-- HOW TO COMPLETE THIS TASK --
The answer should consist of each line below that contains the word "learned".

(Stored items)
• • • •
crystal  symmetry  case  theory  remark  result
InGaZnO₄ in a low-density amorphous state at 4.75 g/cm³  -  In atom (bonded to 5 O at 2.03 to 2.28 Å), quenched, defect-free, sample ID 1  r²SCAN with semicore states  such values missed their lab check, which had only other elements; a learned potential made the glass  nuclear quadrupole interaction constant C_Q(¹¹⁵In) 265 MHz
atomic Cl adsorbed on Si-terminated Mo3Si(110)  -  -  rev-vdW-DF2  -  change in zero-point energy upon adsorption 0.03 eV; net adsorbate charge (Bader partitioning of the electron density) -0.67 e; work function change upon adsorption at one adsorbate per 1.35 nm² 0.14 eV; upper end of the adsorbate's harmonic vibrational spectrum 233 cm-1
Al substituting for Zr in a TiN(001)/monoclinic ZrO₂(010)/TiN(001) stack carrying 5.5 extra O atoms per nm²  -  in monoclinic ZrO₂, 3.4 Å from the outermost electrode layer at interface 1, site with 7 O nearest neighbours, areal density 9.2×10¹³ cm⁻²  r2SCAN meta-GGA  one site in one model; the defect moves or rebonds away from this site; includes a wider rearrangement of the stack; not checked against measurements  E_form at the electrode's E_F, chemical potentials from fcc Al and hcp Zr 1.69 eV
2-atom iridium nucleus on the clean α-Al₂O₃(0001) surface  -  most stable structure located, not reacted with the substrate  DFT (PBEsol)  the same calculation in r2SCAN+rVV10 missed its lab check; the flat form isn't level  energy gain per atom on clustering of isolated adatoms (positive if clustering is favourable) 1.77 eV; E_detach (one atom to an isolated adatom) 3.53 eV; formation energy per metal atom (reference: bulk metal) 4.09 eV; per-atom atomization energy of the supported cluster, to free atoms and the bare surface 4.29 eV
tetragonal SrTiO₃  I4/mcm, no. 140  Al_{Ti}, charge 0, spin 1/2, about C1 symmetry, nucleus: O with 1 Al at 1.91 Å, 1 Ti at 1.91 Å and 3 Sr at 2.74 to 2.78 Å, 2.62 Å from the atom with the most spin  r²SCAN on HSE06 geometries  this charge is never the stable one; some of the distortion may be the host's own; the sign means little, as η is near 1  nuclear quadrupole coupling constant of ¹⁷O 1.60 MHz
Ba-alloyed SrTiO₃ perovskite with 4 Ba on the Sr sublattice per 8 formula units  -  one quasi-random cell, (111) film at +2% biaxial strain, space group Cc, pseudocubic axes a ≤ b ≤ c, single domain at 0 K and fixed strain  DFT-LDA  the same calculation in r2SCAN+rVV10 missed its lab check; for one orientation of the dopants; the cell is polar, so this may be a frozen ferroelectric's response; omits the quantum motion that keeps real SrTiO3 non-polar  average static permittivity ⟨ε_s⟩ 91.3; static k value in the film thickness direction 78.4; static relative permittivity along the a axis 105; b-axis static k value 105; c-axis static dielectric constant 64.7
amorphous SiO₂ with 4.1 OH/nm²  -  methoxo(methyl)bis(methylcyclopentadienyl)hafnium adsorbed on a full inhibitor layer of acetic acid (bound by AcOH + OH* → C2H3O2* + H2O; 3.4 per nm²), surface cell area 1.45 nm²  optB88-vdW//r²SCAN+rVV10  not checked against measurements; one patch of a glass that a learned potential made; the slab has a lower form  adsorption energy of the intact molecule, negative when bound -1.13 eV
W(CO)₆ on tetragonal WSi₂(112) with Si termination  -  -  r²SCAN+rVV10//rev-vdW-DF2  the same calculation in rev-vdW-DF2 missed its lab check on binding energies  ΔG of adsorption at 200 °C and a pressure of 10 Pa, harmonic adsorbate model 0.49 eV; ΔG of adsorption at 300 °C and a pressure of 10 Pa, harmonic adsorbate model 0.79 eV; ΔG of adsorption at 400 °C and a pressure of 10 Pa, harmonic adsorbate model 1.08 eV
isolated Se⁰–W⁰ atom pair  -  zero of energy at infinitely separated atoms, lowest electronic state obtained  scalar-relativistic Hartree-Fock  not checked against measurements; lacks spin-orbit coupling, which matters here  interaction potential at an internuclear distance of 1 Å 201.6 eV; interaction potential at an internuclear distance of 1.1 Å 130.8 eV; interaction potential at an internuclear distance of 1.2 Å 86.08 eV; interaction potential at an internuclear distance of 1.3 Å 56.61 eV; interaction potential at an internuclear distance of 1.4 Å 36.32 eV; interaction potential at an internuclear distance of 1.5 Å 22.97 eV
monoclinic HfO₂  P2₁/c, no. 14  Os_{Hf}, M_tot = 2 μ_B at q = +2, M_tot = 3 μ_B at q = +1  HSE06 hybrid DFT  a lower electronic state was found; the carrier changes its orbital on the way; the host also self-traps holes; such barriers missed their lab check, and real ones can be far lower  E_b (Marcus), hole capture, q = +1 0.01 eV
(111) surface of silicon with every outermost atom terminated by a single hydrogen atom  -  etch step (*Si)3Si• + NF3(g) → (*Si)3SiF + NF2(g) (the dangling bond taking F from NF3), cell area 1.15 nm²  RPBE//r²SCAN+rVV10  not checked against measurements  adsorption energy E_ads before reaction (negative = exothermic) 0.15 eV; relative energy of the separated products (separated reactants = 0) -3.00 eV; ΔE (separated reactants → adsorbed products) -2.93 eV; desorption energy E_des of the volatile product -0.07 eV
Si₂N₂O  Cmc2₁, no. 36  (Hᵢ–Hᵢ) defect complex, charge +1, spin 1/2, about C1 symmetry, nucleus: H with 1 H at 1.52 Å, part of the defect and with the most spin  HSE06 hybrid DFT  this charge is never the stable one  ¹H isotropic hyperfine coupling constant 1360 MHz; ¹H anisotropic hyperfine constant b (A∥ = a + 2b) 3.97 MHz; integrated spin magnetization in the atom's Voronoi volume 0.754 electrons; s contribution to the site's PAW-sphere spin magnetisation 0.364 electrons; net p-electron spin within the atom's projector augmented-wave sphere 0.001 electrons
CF₄/anatase-TiO₂(101), clean surface  -  associative (non-dissociative) adsorption at 0.86 nm⁻²  RPBE-D3//r²SCAN+rVV10  not checked against measurements  adsorption energy E_ads (negative = exothermic) -0.12 eV
asymmetric CSL grain boundary in bcc Mo (Σ = 27, 35.4°, (1 4̄ 1)/(1̄1 4̄ 5)) with an C interstitial  -  stability rank 7 (of 67 sites, from the most stable down) by ML interatomic potential, 0.79 solute atoms per nm² of area  r²SCAN + Landauer transport  this method missed its lab check on pure metals' clean boundaries  Δγ_GB (specific resistance change from the clean GB) 0.045 fΩ m²; specific resistance 0.989 fΩ m²; ⟨R⟩ for electrons impinging from the (1 4̄ 1) grain 55.0 %; ⟨R⟩ for electrons impinging from the (1̄1 4̄ 5) grain 54.3 %; Landauer conductance per unit cross-sectional area 0.5527 ×10¹⁵ S/m²
isolated Ni⁰–Y⁰ atom pair  -  sign convention: + for a positive Y end, state: lowest found  scalar-relativistic r²SCAN  -  dipole moment at a separation of 2 Å 2.01 D
gas-phase dissociative ionization e⁻ + AlMe2(SiMe3) → AlMe(SiMe3) + CH3⁺ + 2 e⁻  -  -  PBE0-D3(BJ)//ωB97X-D3(BJ)  not checked against measurements  thermodynamic threshold energy at 0 K 13.25 eV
• • • •
-- ANSWER BELOW --
InGaZnO₄ in a low-density amorphous state at 4.75 g/cm³  -  In atom (bonded to 5 O at 2.03 to 2.28 Å), quenched, defect-free, sample ID 1  r²SCAN with semicore states  such values missed their lab check, which had only other elements; a learned potential made the glass  nuclear quadrupole interaction constant C_Q(¹¹⁵In) 265 MHz
amorphous SiO₂ with 4.1 OH/nm²  -  methoxo(methyl)bis(methylcyclopentadienyl)hafnium adsorbed on a full inhibitor layer of acetic acid (bound by AcOH + OH* → C2H3O2* + H2O; 3.4 per nm²), surface cell area 1.45 nm²  optB88-vdW//r²SCAN+rVV10  not checked against measurements; one patch of a glass that a learned potential made; the slab has a lower form  adsorption energy of the intact molecule, negative when bound -1.13 eV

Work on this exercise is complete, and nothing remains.